- _PROBLEM_
Repeat exactly, please, the lines that begin at the start of the listing and end at the line holding "mean Fermi velocity: 7.604 10⁵ m/s".

- _DATA UNDER STUDY_
┌──
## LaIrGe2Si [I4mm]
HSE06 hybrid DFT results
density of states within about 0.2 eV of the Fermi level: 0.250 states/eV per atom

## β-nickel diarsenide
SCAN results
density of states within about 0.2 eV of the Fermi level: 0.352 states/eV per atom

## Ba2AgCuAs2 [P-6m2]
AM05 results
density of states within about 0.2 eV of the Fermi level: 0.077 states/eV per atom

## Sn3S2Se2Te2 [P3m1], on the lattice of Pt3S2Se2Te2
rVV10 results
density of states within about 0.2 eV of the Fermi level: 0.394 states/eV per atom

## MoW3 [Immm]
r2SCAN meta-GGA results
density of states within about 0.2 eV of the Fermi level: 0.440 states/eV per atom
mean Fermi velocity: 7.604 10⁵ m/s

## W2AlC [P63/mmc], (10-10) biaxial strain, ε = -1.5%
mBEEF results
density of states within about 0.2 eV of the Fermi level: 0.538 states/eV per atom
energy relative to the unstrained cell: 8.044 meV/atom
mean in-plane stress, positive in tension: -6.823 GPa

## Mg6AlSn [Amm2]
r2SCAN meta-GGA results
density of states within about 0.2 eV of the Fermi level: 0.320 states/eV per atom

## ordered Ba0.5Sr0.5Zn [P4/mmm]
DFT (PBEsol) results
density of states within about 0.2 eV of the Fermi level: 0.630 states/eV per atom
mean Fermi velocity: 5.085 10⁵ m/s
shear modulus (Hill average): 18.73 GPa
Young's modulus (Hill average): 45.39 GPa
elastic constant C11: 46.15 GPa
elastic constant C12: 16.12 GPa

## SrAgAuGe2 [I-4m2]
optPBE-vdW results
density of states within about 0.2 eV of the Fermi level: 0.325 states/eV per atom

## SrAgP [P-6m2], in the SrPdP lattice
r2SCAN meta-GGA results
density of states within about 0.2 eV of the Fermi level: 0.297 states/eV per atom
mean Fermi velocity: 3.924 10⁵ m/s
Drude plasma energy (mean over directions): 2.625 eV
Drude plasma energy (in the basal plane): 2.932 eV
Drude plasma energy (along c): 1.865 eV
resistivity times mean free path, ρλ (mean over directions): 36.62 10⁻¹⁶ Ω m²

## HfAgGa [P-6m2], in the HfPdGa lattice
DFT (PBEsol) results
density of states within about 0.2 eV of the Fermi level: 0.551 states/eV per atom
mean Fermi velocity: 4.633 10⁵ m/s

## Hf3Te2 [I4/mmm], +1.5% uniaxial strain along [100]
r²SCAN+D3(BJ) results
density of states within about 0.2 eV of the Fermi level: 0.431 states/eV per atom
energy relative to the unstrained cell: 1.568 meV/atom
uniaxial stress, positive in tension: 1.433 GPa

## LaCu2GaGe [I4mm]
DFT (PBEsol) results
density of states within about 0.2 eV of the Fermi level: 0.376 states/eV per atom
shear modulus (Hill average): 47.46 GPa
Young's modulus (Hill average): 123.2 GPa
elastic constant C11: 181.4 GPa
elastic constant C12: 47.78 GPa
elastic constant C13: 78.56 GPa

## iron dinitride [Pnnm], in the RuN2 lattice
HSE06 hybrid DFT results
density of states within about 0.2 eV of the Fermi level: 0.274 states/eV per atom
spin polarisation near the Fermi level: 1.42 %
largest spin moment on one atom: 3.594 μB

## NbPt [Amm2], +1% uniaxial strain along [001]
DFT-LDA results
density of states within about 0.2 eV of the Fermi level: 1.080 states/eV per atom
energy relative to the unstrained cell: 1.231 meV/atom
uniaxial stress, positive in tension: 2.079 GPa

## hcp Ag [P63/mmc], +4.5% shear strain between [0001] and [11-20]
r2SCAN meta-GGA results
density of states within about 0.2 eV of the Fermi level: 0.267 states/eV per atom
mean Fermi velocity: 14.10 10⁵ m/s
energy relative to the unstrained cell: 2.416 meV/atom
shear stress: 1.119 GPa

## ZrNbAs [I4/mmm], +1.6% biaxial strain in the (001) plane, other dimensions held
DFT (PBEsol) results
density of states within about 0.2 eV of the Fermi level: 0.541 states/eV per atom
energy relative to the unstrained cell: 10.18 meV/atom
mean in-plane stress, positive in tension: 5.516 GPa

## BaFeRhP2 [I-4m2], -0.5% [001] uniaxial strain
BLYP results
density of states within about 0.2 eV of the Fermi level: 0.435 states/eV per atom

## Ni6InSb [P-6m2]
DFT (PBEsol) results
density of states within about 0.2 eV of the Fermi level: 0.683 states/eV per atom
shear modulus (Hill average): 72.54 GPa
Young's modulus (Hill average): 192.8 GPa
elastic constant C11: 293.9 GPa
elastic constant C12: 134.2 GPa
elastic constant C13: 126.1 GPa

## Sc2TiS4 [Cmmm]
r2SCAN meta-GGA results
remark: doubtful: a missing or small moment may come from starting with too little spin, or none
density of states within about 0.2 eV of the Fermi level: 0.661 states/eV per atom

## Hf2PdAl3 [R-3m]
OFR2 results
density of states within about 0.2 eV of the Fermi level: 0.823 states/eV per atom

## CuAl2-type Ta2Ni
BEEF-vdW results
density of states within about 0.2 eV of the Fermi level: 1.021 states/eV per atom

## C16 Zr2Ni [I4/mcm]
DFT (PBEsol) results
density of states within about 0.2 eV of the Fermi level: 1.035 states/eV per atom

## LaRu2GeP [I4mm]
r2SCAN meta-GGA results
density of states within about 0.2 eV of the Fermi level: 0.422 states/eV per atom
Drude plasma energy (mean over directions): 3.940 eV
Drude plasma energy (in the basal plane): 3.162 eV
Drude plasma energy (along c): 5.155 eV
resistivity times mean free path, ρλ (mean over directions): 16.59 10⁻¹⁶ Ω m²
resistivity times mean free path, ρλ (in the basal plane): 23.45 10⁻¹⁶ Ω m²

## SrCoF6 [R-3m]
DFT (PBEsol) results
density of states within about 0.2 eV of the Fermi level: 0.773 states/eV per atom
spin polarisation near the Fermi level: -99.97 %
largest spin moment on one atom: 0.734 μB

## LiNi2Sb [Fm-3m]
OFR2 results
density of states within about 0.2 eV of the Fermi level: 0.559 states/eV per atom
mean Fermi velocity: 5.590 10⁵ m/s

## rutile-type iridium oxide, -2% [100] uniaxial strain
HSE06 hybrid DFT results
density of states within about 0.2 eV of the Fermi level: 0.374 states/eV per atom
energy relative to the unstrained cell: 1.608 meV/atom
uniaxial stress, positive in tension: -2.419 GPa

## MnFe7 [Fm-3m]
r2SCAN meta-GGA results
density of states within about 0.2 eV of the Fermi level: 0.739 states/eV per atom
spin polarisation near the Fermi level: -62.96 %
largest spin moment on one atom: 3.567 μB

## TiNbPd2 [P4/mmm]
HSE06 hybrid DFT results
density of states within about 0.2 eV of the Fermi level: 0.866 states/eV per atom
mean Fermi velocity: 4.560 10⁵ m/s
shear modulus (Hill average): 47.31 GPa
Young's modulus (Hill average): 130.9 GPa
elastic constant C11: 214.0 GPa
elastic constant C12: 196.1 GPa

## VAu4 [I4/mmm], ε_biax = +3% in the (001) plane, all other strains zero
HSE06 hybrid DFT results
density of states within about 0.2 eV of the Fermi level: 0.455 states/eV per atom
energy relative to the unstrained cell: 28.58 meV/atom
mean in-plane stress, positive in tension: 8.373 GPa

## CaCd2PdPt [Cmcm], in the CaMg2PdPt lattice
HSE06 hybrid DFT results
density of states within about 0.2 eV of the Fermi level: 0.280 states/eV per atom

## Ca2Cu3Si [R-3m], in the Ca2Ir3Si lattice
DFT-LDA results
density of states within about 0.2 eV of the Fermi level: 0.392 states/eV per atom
└──
- _WRITTEN RESPONSE_
## LaIrGe2Si [I4mm]
HSE06 hybrid DFT results
density of states within about 0.2 eV of the Fermi level: 0.250 states/eV per atom

## β-nickel diarsenide
SCAN results
density of states within about 0.2 eV of the Fermi level: 0.352 states/eV per atom

## Ba2AgCuAs2 [P-6m2]
AM05 results
density of states within about 0.2 eV of the Fermi level: 0.077 states/eV per atom

## Sn3S2Se2Te2 [P3m1], on the lattice of Pt3S2Se2Te2
rVV10 results
density of states within about 0.2 eV of the Fermi level: 0.394 states/eV per atom

## MoW3 [Immm]
r2SCAN meta-GGA results
density of states within about 0.2 eV of the Fermi level: 0.440 states/eV per atom
mean Fermi velocity: 7.604 10⁵ m/s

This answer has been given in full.